### [Action item]
Print the data below exactly, but only the lines from the one containing "-0.23 309 300" down to the one containing "Task: estimate the ML-r²SCAN+rVV10 result for KNaHg2I6", inclusive.

——

CuTe on CdS(0001) | ML-r²SCAN | interface energy per unit area 0.4 J m-2
SrSi on GaN(0001̄) | ML-r²SCAN | interface energy per unit area 0.9 J m-2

Estimates, from a fitted model

For each compound: ML-estimated elastic constant c44 [GPa]; ML-estimated formation enthalpy [eV/at.]; ML-estimated maximum zone-centre phonon frequency [cm⁻¹]; ML-estimated Debye θ [K]
HoP2: 54 -1.2 410 358
Ga$_{0.99}$Mg$_{0.01}$CS$_{3}$: 7.9 -0.34 1157 241
Ta$_{9}$Si$_{2}$Mo$_{7}$: 115 -0.30 384 364
Sr$_{3}$TlI$_{7}$: 8.3 -1.7 133 122
Cs$_{0.95}$K$_{0.05}$F (Fm$\bar{3}$m, cubic): 7.2 -2.9 163 172
Zr$_{2.35}$Sn$_{1.65}$: 69 -0.73 256 312
CdIn$_{6}$S$_{10}$: 29.0 -0.75 352 247
Ta$_{0.54}$Fe$_{0.2923}$Te$_{0.0777}$Ga$_{0.09}$: 92 -0.23 309 300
Task: estimate the ML-r²SCAN result for Ba₃O₁₂W₂Zn₃ [Fm3̄m] (T = 300 K).
Answer: κph with boundary scattering for 100 nm grains 1.9 W/(m·K)

Q: What does ML-HSE give for C11H14Ag2I3NMg2 [P-1]?
A: The predicted minimum direct band gap with spin-orbit coupling is 3.8 eV.

Task: estimate the ML-r²SCAN+rVV10 result for KNaHg2I6 [R3].
Answer: predicted fundamental gap including spin–orbit effects 1.8 eV

Task: estimate the ML-r²SCAN result for AlSiZr₂ [P2₁/m].
Answer: interband contribution to ε2 at 2 eV 18

Task: estimate the ML-r²SCAN result for Ag₆Mg₅Mn [Immm].
Answer: C33 116 GPa

Task: estimate the ML-r²SCAN result for Mn₂V₁₃ [P1̄].
Answer: Pugh's ratio B/G 3.7

Task: estimate the ML-r²SCAN+rVV10 shifted to the HSE06 gap result for C₂₆H₂₂Mg₂F₁₄O₄Te₂ [P1].
Answer: lowest photon energy with direct absorption coefficient α_dir ≥ 10 μm⁻¹ 4.4 eV

Q: What does ML-r²SCAN+rVV10 give for Bi₂CrLa₆Se₃ [C2/m]?
A: The transverse speed of sound is 2.1 km/s.

Task: estimate the ML-r²SCAN result for Ca₂O₃Zn [Pnma] (T = 300 K).
Answer: κ_lat 5 W/(m·K)

Task: estimate the ML-r²SCAN result for FeGe₄Pt [Cmmm].
Answer: interband contribution to ε2 at 1.5 eV 25

Task: estimate the ML-r²SCAN result for Br₆CeCu [C2/m].
Answer: r2SCAN Eg w/o SOC 0.7 eV

Q: What does ML-r²SCAN+rVV10 give for the Mg (0001)–MgTiO₃ (101̄4) (ilmenite structure) interface (remark: this method failed a lab check)?
A: The work of adhesion (capped at twice the metal surface energy) is 0.9 J m⁻².

Task: estimate the ML-r²SCAN result for Ta2ZnIn3 [P63/mmc].
Answer: DOS at EF 0.30 per eV per atom

Q: What does ML-r²SCAN+U give for FeGaO₆Te [C2/c]?
A: The vibrational contribution to the free energy at 600 K is -22 meV/atom.

Q: What does ML-r²SCAN+SOC give for C₁₃Co₆O₁₂S₂ [Cc]?
A: The r2SCAN Eg w/ SOC is 1.9 eV.

Q: What does ML-r²SCAN give for the (010) surface of Cu2LaSiSe4 [Pmn21]?
A: The mean of the two principal surface stresses (tension positive) is 0.5 N/m.

Q: What does ML-r²SCAN give for Sc9ZnGa6Pd2 [P-1]?
A: The absorption cross section per unit volume of a small sphere in water from 700 to 1350 nm is 4.8 μm²/μm³.

Q: What does ML-r²SCAN give for F₂Se₃SnSr₂ [Pnma] (T = 300 K)?
A: The median heat-carrier MFP is 14 nm.

Task: estimate the ML-r²SCAN result for Ni₁₄SiZn [I4/mmm].
Answer: A^U 0.9

Task: estimate the ML-r²SCAN+rVV10 shifted to the HSE06 gap result for H₁₀InN₂O₄Sn₁₃ [P2₁].
Answer: lowest photon energy with direct absorption coefficient α_dir ≥ 10 μm⁻¹ 2.1 eV

Task: estimate the ML-r²SCAN result for CaNpO₃ [C2/m].
Answer: r2SCAN Eg w/o SOC 1.3 eV

Q: What does ML-r²SCAN+rVV10 give for As₇In₃₂P₂₄Pt [Cmm2]?
A: The Pugh's ratio B/G is 2.3.

Task: estimate the ML-r²SCAN+U result for Ca5TiO6 [C2/m].
Answer: vibrational contribution to the free energy at 1000 K -231 meV/atom

Q: What does ML-r²SCAN give for Ho₁₂La₁₈Ni₅Pt₂₅ [I4/m]?
A: The B is 89 GPa.

Task: estimate the ML-GGA-PBEsol result for Ga₂Mg₄O₁₁Tl₃ [R3̄m].
Answer: volume per atom 12 Å3/atom

Task: estimate the ML-r²SCAN+rVV10 result for Co₃NiS₈ [C2/m].
Answer: interband contribution to ε2 at 3 eV 12

Q: What does ML-r²SCAN+U shifted to the HSE06 gap give for Cu₂F₁₂GeSn [P1̄]?
A: The linear absorption coefficient (direct transitions, 589 nm) is 0 per μm.

Task: estimate the ML-r²SCAN result for LiGdO2 [Pnma] (at 300 K).
Answer: κph with boundary scattering for 100 nm grains 3.2 W/(m·K)

Q: What does ML-r²SCAN+rVV10 give for the CoAl (110)–Ni₂Si (101) (Co2Si structure) interface (remark: this method failed a lab check)?
A: The equilibrium contact angle is 63 degrees.

Task: estimate the ML-r²SCAN result for Mg₃P₂Rh₅ [P4/mbm].
Answer: interband contribution to ε2 at 0.5 eV 57

Q: What does ML-r²SCAN give for Al₈Ga₂Pt [C2/m]?
A: The minimum principal-axis bare plasma energy ħω_p,min is 5.7 eV.

Q: What does ML-r²SCAN give for a neutral Ti-site vacancy in LaSi₂Ti [Cmcm] (under titanium-rich conditions)?
A: The change in net magnetic moment is 0.0 μB.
# Predictions of a model fitted to DFT for known or invented materials

According to ML-r2SCAN+rVV10 with HSE06 band edges, the hexagonal Ru(10-10)/orthorhombic PbBr2(100) contact (remark: this method failed a lab check) has an electron barrier height of 1.44 eV.
According to ML-r2SCAN+rVV10, BL Pb3Sb2Te6 (remark: this method failed a lab check) has a work of separation W_sep of 0.328 J m⁻².
At the ML-r2SCAN meta-GGA level, Al–La–O–N glass (33.9 at.% Al, 11.3 at.% La, 29.1 at.% O and 25.8 at.% N) (remark: a learned potential made the glass) shows a total dielectric constant (electronic + ionic) of 14.7.
At the ML-r2SCAN+rVV10 level, V_Ta^{0} in ZnTa4S8 (P6_3/mmc) (Ta-rich) shows an E_f of 4.57 eV.
According to ML-r2SCAN meta-GGA, v_O^{0} in RbZn2VMoO8 (P-1) (O-rich) has an E_f of 4.13 eV.
According to ML-r2SCAN+rVV10, the Si-terminated CoSi(111)–Cr(110) interface (remark: this method failed a lab check) has a W_sep of 4.11 J m⁻².
At the ML-r2SCAN+rVV10 level, GaGeAsS glass (atomic ratio Ga:Ge:As:S = 17:15:32:36) (remark: a learned potential made the glass) shows a Young's modulus E of 39.1 GPa.
At the ML-r2SCAN+rVV10 level, Ag(100)/ML antimonene shows a Wad (unrelaxed) of 0.89 J m⁻².
According to ML-r2SCAN with HSE06 band edges, Nb_Ti in ordered inverse spinel dizinc titanate (remark: further charges may be stable) has a transition level ε(0/−1) measured from the VBM of 4.07 eV.
According to ML-r2SCAN and r2SCAN+rVV10, DyEr3N2O3 (P-1) has a static dielectric constant κ of 19.1.
At the ML-r2SCANh level, SiSn3O8 (P2) (remark: without LO-TO splitting) shows a highest-frequency Γ mode without LO–TO splitting of 859 cm-1.
According to ML-r2SCAN meta-GGA, Mg6ZnIn11Ga3Ag (P-6m2) has an E_form of -0.03 eV atom⁻¹.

Crystal & Symmetry & System & Functional & Remark & Result \\
\hline
ordered CdSe$_{0.875}$Te$_{0.125}$ & F-43m & at 300 K & ML-r2SCAN & - & isotope-pure lattice thermal conductivity (LTC) 4.7 W/m·K \\
PtTiO4 & C2/m & Ti vacancy & ML-HSE06 & further charges may be stable & E(-/0) - E$_{VBM}$ 1.10 eV \\
Sc$_{2}$BiSb(10-10) surface & P6$_{3}$/mmc & - & ML-RPBE & - & DFT (RPBE) adsorption energy for C* 3.40 eV \\
CsCdBe2AlTe5 & P1 & - & ML-r2SCAN+rVV10 & - & rigidity modulus 17.3 GPa \\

# room-temperature ML-estimated m_e* for Cd1.07Mn0.08In1.7Sn0.15O4
value = '0.233 m_e'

——

### [Reply to the exercise]
Ta$_{0.54}$Fe$_{0.2923}$Te$_{0.0777}$Ga$_{0.09}$: 92 -0.23 309 300
Task: estimate the ML-r²SCAN result for Ba₃O₁₂W₂Zn₃ [Fm3̄m] (T = 300 K).
Answer: κph with boundary scattering for 100 nm grains 1.9 W/(m·K)

Q: What does ML-HSE give for C11H14Ag2I3NMg2 [P-1]?
A: The predicted minimum direct band gap with spin-orbit coupling is 3.8 eV.

Task: estimate the ML-r²SCAN+rVV10 result for KNaHg2I6 [R3].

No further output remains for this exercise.